WHAT YOU WILL DO> Please copy, character for character, each line from the beginning of the listing to the line containing "amorphous Pb0.37Nb0.3Hf0.22Bi0.11O1.725 was", including both.
+++ RECORDS TO USE +++
amorphous Ag0.49Ga0.11Sb0.15Te0.25 was studied in ML-r2SCAN with HSE06's shift (remark: a learned potential made the glass; this method failed a lab check), where its estimated Tauc gap equals 0.86 eV.
amorphous Pb0.37Nb0.3Hf0.22Bi0.11O1.725 was studied in ML-r2SCAN with HSE06's shift (remark: a learned potential made the glass; this method failed a lab check), where its estimated Tauc gap equals 3.62 eV.
Within ML-r2SCAN with HSE06's shift, amorphous SiMgOxNy (Si:Mg = 71:29, O:N = 85:15) (remark: a learned potential made the glass; this method failed a lab check) is found to have an estimated Tauc gap of 5.79 eV.
Within ML-r2SCAN with HSE06's shift, amorphous SiAlLaOxNy (Si:Al:La = 82:11:7, O:N = 47:53) (remark: a learned potential made the glass; this method failed a lab check) is found to have an estimated Tauc gap of 4.99 eV.
Within ML-r2SCAN with HSE06's shift, amorphous Ge14Bi6Se73S7 (remark: a learned potential made the glass; this method failed a lab check) is found to have an estimated Tauc gap of 1.62 eV.
Within ML-r2SCAN with HSE06's shift, amorphous B69C16P15 oxide (remark: a learned potential made the glass; this method failed a lab check) is found to have an estimated Tauc gap of 7.02 eV.
amorphous Ge44As24Mg32 was studied in ML-r2SCAN with HSE06's shift (remark: a learned potential made the glass; this method failed a lab check), where its estimated Tauc gap equals 1.16 eV.
Within ML-r2SCAN with HSE06's shift, amorphous Sn67Hf27Zn6 oxide (remark: a learned potential made the glass; this method failed a lab check) is found to have an estimated Tauc gap of 2.97 eV.
Within ML-r2SCAN with HSE06's shift, amorphous As0.08Te0.24S0.68 (remark: a learned potential made the glass; this method failed a lab check) is found to have an estimated Tauc gap of 1.19 eV.
Within ML-r2SCAN with HSE06's shift, amorphous Ge23Sb19Se58 (remark: a learned potential made the glass; this method failed a lab check) is found to have an estimated Tauc gap of 1.29 eV.
amorphous La73Mo27 oxide was studied in ML-r2SCAN with HSE06's shift (remark: a learned potential made the glass; this method failed a lab check), where its estimated Tauc gap equals 4.08 eV.
amorphous Hf0.49Zr0.29Ta0.22O2.11 was studied in ML-r2SCAN with HSE06's shift (remark: a learned potential made the glass; this method failed a lab check), where its estimated Tauc gap equals 4.95 eV.
Within ML-r2SCAN with HSE06's shift, amorphous Ge0.46Se0.28S0.26 (remark: a learned potential made the glass; this method failed a lab check) is found to have an estimated Tauc gap of 1.11 eV.
amorphous Ge0.63Nb0.31Ta0.06O2.185 was studied in ML-r2SCAN with HSE06's shift (remark: a learned potential made the glass; this method failed a lab check), where its estimated Tauc gap equals 4.73 eV.
Within ML-r2SCAN with HSE06's shift, amorphous Hf0.61Al0.39O1.805 (remark: a learned potential made the glass; this method failed a lab check) is found to have an estimated Tauc gap of 5.67 eV.
amorphous Pb0.35As0.24Te0.41 was studied in ML-r2SCAN with HSE06's shift (remark: a learned potential made the glass; this method failed a lab check), where its estimated Tauc gap equals 0.74 eV.
amorphous Si0.39Zn0.37B0.24O1.51 was studied in ML-r2SCAN with HSE06's shift (remark: a learned potential made the glass; this method failed a lab check), where its estimated Tauc gap equals 4.64 eV.
Within ML-r2SCAN with HSE06's shift, amorphous Si0.24Sb0.32Se0.44 (remark: a learned potential made the glass; this method failed a lab check) is found to have an estimated Tauc gap of 1.09 eV.
Within ML-r2SCAN with HSE06's shift, amorphous In0.76Mg0.13Ga0.07W0.04O1.495 (remark: a learned potential made the glass; this method failed a lab check) is found to have an estimated Tauc gap of 2.54 eV.
Within ML-r2SCAN with HSE06's shift, amorphous Sn0.33Sb0.09Te0.58 (remark: a learned potential made the glass; this method failed a lab check) is found to have an estimated Tauc gap of 0.47 eV.
Within ML-r2SCAN with HSE06's shift, amorphous BSiAlOxNy (B:Si:Al = 49:42:9, O:N = 95:5) (remark: a learned potential made the glass; this method failed a lab check) is found to have an estimated Tauc gap of 6.85 eV.
Within ML-r2SCAN with HSE06's shift, amorphous Ti47Al40Na13 oxide (remark: a learned potential made the glass; this method failed a lab check) is found to have an estimated Tauc gap of 4.31 eV.
amorphous Nb57Al24Si19 oxide was studied in ML-r2SCAN with HSE06's shift (remark: a learned potential made the glass; this method failed a lab check), where its estimated Tauc gap equals 4.38 eV.
amorphous In57W24Sb19 oxide was studied in ML-r2SCAN with HSE06's shift (remark: a learned potential made the glass; this method failed a lab check), where its estimated Tauc gap equals 3.48 eV.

Within ML-r2SCAN+rVV10, C14H12LiN4O4 (space group C2/c) is found to have a me* of 9.3 m₀. Within ML-r2SCAN+rVV10 with HSE06 band edges, orthorhombic ZnSiN2 (010) with a hexagonal Mg (0001) overlayer (remark: this method failed a lab check) is found to have a Schottky barrier height for electrons of 2.23 eV. Within ML-r2SCAN+rVV10 with HSE06 band edges, monolayer PdSe2 in contact with Au (110) (remark: this method failed a lab check) is found to have a Schottky barrier height for electrons of 0.80 eV. Within ML-r2SCAN+U+rVV10, KMnBr2F (space group P4/mmm) is found to have a formation energy of -2.03 eV atom⁻¹. Within ML-r²SCAN, the (101) face of InAlSb2 (space group I-42d) is found to have a specific surface energy of 0.68 J m-2. Within ML-r²SCAN, Mg12Ta3B4Mo4W (space group Pmmn) is found to have a bulk elastic modulus of 88 GPa. Within ML-r2SCAN+rVV10 with HSE06 band edges, monoclinic Ag2GeS3 (010) with a tetragonal Ti5Si4 (100) overlayer (remark: this method failed a lab check) is found to have a Schottky barrier height for electrons of 0.50 eV. ZnSiP2 (space group P-1) was studied in ML-HSE06, where its ion-clamped dielectric constant equals 9.0. NaZnSiF7 (space group Imma) was studied in ML-r²SCAN, where its bulk elastic modulus equals 56 GPa. GaPF6 (space group I23) was studied in ML-r2SCAN0, where its total (electronic + ionic) dielectric constant equals 10.5. Se migration by the vacancy mechanism in HgZn2Se3 (space group Cmc21) (charge: -2, path: the easiest) was studied in ML-r2SCAN+rVV10 on a learned potential's paths, where its migration energy ΔEm equals 1.10 eV. a film of orthorhombic Cu2HgSiSe4 (010) on rhombohedral YOF (01-12), lattice match 2 was studied in ML-r2SCAN+rVV10 with HSE06 band edges, where its hole barrier from Cu2HgSiSe4 into YOF equals 2.67 eV. BaNbFe4B5 (space group P-1) was studied in ML-r²SCAN, where its bulk elastic modulus equals 121 GPa. Within ML-r²SCAN, BaZnS2 (space group Cmcm) (300 K) is found to have a lattice thermal conductivity without isotope scattering of 1.87 W/m·K. Within ML-r²SCAN, silicon yttrium scandium oxynitride glass (Si0.58Y0.3Sc0.12O1.11N0.453) (remark: a learned potential made the glass) is found to have an E_form of -2.70 eV atom⁻¹. a Ga3Ca/a-ZrO2 gate stack was studied in ML-r²SCAN (remark: a learned potential made the glass; this method failed a lab check), where its effective workfunction Φ_eff equals 3.57 eV. Rb3(SeH)Se (space group P21/c) was studied in ML-r2SCAN+rVV10, where its shear modulus equals 6.0 GPa. UFe4Pd8 (space group I4/mmm) was studied in ML-GGA-PBEsol, where its electrical resistivity at 300 K equals 23.4 micro-ohm cm. Within ML-r²SCAN, LaNi3 on BeTe(001) is found to have an interface energy E_int of -0.82 J m-2. the RhTe2/diamond (100) interface was studied in ML-r2SCAN with HSE06 band edges (remark: this method failed a lab check), where its Schottky barrier height for electrons equals 4.16 eV. A neutral Bi-site vacancy (V_Bi) in bismuth orthotantalate (BiTaO4) (space group Cmcm) (Bi-rich growth conditions) was studied in ML-r²SCAN, where its defect formation energy equals 6.09 eV. Mg3FeInN4 (space group P212121) was studied in ML-r²SCAN, where its estimated E_gap equals 1.19 eV. Within ML-RPBE, the (110) face of Si2Sn5Ge3Se12S8 (space group P1) is found to have an E_ads(H) from RPBE of 0.16 eV. Within ML-HSE06, Na4H3Cl (space group R-3m) is found to have an ion-clamped dielectric constant of 2.65. The (100) face of skutterudite CaFe4P12 was studied in an ML model of the study of adsorption in HSE06+D4 (starting from r2SCAN's structures), where its N adsorption energy (HSE06+D4) equals -0.03 eV. Within ML-r²SCAN, Mg2W3O8 (space group Cm) is found to have an effective mass (holes) of 5.3 m₀. Within ML-r2SCAN+rVV10, the (0001) face of V5Mo2 (space group R-3m) is found to have a specific surface energy of 3.29 J m-2. Within ML-r²SCAN, Sr0.77W0.14B0.09Ox glass (remark: a learned potential made the glass) is found to have a dielectric constant κ (static) of 12.8. Within ML-r2SCAN with HSE06's shift, La0.76Hf0.24Ox glass (remark: a learned potential made the glass; this method failed a lab check) is found to have an estimated optical gap E_opt from Tauc extrapolation of 5.13 eV. Within ML-r2SCAN with HSE06 band edges, a substitutional O impurity at the Sb site (O_Sb) in ScNiSb (space group F-43m) (under the most favorable growth conditions for the defect) (remark: further charges may be stable) is found to have a defect formation energy with EF halfway between the VBM and CBM of 5.19 eV. Within an ML model of the study of a defect (r2SCAN+rVV10, against HSE06's band edges), a Cu interstitial defect (Cu_i) in titanium disulphide (TiS2) (space group R-3m) (remark: further charges may be stable) is found to have a defect formation energy at mid-gap under the most favorable growth conditions of 0.17 eV. A substitutional Co impurity at the Pd site (Co_Pd) in PdThSe2 (space group P21/c) was studied in an ML model of the study of a defect (r2SCAN, against HSE06's band edges) (remark: further charges may be stable), where its defect formation energy at mid-gap under the most favorable growth conditions equals 0.60 eV.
+++
RESPONSE AREA>
amorphous Ag0.49Ga0.11Sb0.15Te0.25 was studied in ML-r2SCAN with HSE06's shift (remark: a learned potential made the glass; this method failed a lab check), where its estimated Tauc gap equals 0.86 eV.
amorphous Pb0.37Nb0.3Hf0.22Bi0.11O1.725 was studied in ML-r2SCAN with HSE06's shift (remark: a learned potential made the glass; this method failed a lab check), where its estimated Tauc gap equals 3.62 eV.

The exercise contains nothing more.